■ EXERCISE DESCRIPTION
If a line in the records below contains the word "lowest", copy it.

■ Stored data
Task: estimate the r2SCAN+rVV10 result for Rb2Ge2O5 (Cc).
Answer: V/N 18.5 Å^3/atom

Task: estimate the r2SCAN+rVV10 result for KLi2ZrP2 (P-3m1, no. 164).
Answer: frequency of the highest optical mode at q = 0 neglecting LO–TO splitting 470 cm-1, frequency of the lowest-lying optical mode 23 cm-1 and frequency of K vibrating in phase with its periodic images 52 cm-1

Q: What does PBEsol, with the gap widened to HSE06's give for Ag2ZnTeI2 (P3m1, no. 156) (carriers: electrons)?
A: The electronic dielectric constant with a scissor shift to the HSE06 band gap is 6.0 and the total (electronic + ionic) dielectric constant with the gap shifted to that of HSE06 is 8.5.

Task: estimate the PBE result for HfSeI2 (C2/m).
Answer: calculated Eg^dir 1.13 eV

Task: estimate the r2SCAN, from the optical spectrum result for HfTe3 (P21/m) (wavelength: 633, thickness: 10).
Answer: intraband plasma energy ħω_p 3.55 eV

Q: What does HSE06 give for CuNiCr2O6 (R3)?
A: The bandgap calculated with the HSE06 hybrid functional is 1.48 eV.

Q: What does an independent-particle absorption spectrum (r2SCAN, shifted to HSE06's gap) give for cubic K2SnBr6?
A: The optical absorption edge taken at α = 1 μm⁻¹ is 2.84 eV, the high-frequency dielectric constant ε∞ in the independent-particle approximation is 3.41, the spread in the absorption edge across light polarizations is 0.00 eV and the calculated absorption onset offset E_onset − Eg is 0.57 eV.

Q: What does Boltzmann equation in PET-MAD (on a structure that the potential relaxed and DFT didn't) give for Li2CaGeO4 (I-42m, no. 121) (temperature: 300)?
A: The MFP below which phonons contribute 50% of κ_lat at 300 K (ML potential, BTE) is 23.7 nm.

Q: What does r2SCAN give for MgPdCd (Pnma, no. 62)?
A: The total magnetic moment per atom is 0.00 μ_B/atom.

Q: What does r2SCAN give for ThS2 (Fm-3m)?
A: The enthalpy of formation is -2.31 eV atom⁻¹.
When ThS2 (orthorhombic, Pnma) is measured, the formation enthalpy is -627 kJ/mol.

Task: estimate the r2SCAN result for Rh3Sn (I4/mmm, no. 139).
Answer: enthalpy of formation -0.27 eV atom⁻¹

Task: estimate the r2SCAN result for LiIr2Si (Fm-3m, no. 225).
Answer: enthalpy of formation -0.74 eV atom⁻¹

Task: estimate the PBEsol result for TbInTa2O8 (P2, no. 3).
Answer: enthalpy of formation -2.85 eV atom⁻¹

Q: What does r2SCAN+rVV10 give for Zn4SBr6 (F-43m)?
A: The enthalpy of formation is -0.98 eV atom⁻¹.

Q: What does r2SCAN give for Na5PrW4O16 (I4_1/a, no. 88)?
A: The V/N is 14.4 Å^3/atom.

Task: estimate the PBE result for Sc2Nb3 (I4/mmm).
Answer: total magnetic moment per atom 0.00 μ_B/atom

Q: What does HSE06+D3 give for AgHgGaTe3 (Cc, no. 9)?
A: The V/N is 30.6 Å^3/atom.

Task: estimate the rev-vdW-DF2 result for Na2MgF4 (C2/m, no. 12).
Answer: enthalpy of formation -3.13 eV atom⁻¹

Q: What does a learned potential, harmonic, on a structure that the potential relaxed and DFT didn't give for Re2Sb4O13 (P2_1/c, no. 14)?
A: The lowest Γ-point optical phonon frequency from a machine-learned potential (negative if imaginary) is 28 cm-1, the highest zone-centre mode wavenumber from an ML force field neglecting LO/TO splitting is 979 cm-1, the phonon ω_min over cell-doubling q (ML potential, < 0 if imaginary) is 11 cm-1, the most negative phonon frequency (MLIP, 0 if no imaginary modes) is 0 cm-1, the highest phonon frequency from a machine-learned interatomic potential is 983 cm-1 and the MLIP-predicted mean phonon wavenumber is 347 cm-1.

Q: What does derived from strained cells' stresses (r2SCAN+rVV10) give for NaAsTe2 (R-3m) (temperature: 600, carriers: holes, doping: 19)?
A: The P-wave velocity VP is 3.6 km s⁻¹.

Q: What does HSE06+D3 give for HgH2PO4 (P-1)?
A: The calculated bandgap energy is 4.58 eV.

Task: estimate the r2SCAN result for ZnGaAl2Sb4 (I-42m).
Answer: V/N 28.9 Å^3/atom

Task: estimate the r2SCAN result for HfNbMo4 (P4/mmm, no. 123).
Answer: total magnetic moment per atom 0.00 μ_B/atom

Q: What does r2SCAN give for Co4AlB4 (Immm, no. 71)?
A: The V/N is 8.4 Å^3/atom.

■ RESPONSE FOR THIS EXERCISE
Answer: frequency of the highest optical mode at q = 0 neglecting LO–TO splitting 470 cm-1, frequency of the lowest-lying optical mode 23 cm-1 and frequency of K vibrating in phase with its periodic images 52 cm-1
A: The lowest Γ-point optical phonon frequency from a machine-learned potential (negative if imaginary) is 28 cm-1, the highest zone-centre mode wavenumber from an ML force field neglecting LO/TO splitting is 979 cm-1, the phonon ω_min over cell-doubling q (ML potential, < 0 if imaginary) is 11 cm-1, the most negative phonon frequency (MLIP, 0 if no imaginary modes) is 0 cm-1, the highest phonon frequency from a machine-learned interatomic potential is 983 cm-1 and the MLIP-predicted mean phonon wavenumber is 347 cm-1.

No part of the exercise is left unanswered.